= Task directions =
Copy all the records exactly; the complete set is the expected result.
(Beginning of Data for processing)
formula; space group; system; functional; remark; result
Tl2Ti4O9; P42/m; (120) facet; ML-DFT (r2SCAN); -; ionisation energy 6.00 eV
Hf6Zr18CoN7; Cmcm; -; ML-DFT (r2SCAN); -; heat of formation -0.92 eV atom⁻¹
tetragonal BaSrTi2O6 (110) [perovskite (100)]/orthorhombic ZnAs (001) interface, coincidence cell 2; -; -; ML-r2SCAN+rVV10; this method failed a lab check; interface separation energy 0.69 J/m2
amorphous Ge30As29Se23Te18; -; -; ML-hybrid DFT (HSE06); a learned potential made the glass; predicted bandgap energy with band tails omitted 1.56 eV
(End of Data for processing)
= Output =
formula; space group; system; functional; remark; result
Tl2Ti4O9; P42/m; (120) facet; ML-DFT (r2SCAN); -; ionisation energy 6.00 eV
Hf6Zr18CoN7; Cmcm; -; ML-DFT (r2SCAN); -; heat of formation -0.92 eV atom⁻¹
tetragonal BaSrTi2O6 (110) [perovskite (100)]/orthorhombic ZnAs (001) interface, coincidence cell 2; -; -; ML-r2SCAN+rVV10; this method failed a lab check; interface separation energy 0.69 J/m2
amorphous Ge30As29Se23Te18; -; -; ML-hybrid DFT (HSE06); a learned potential made the glass; predicted bandgap energy with band tails omitted 1.56 eV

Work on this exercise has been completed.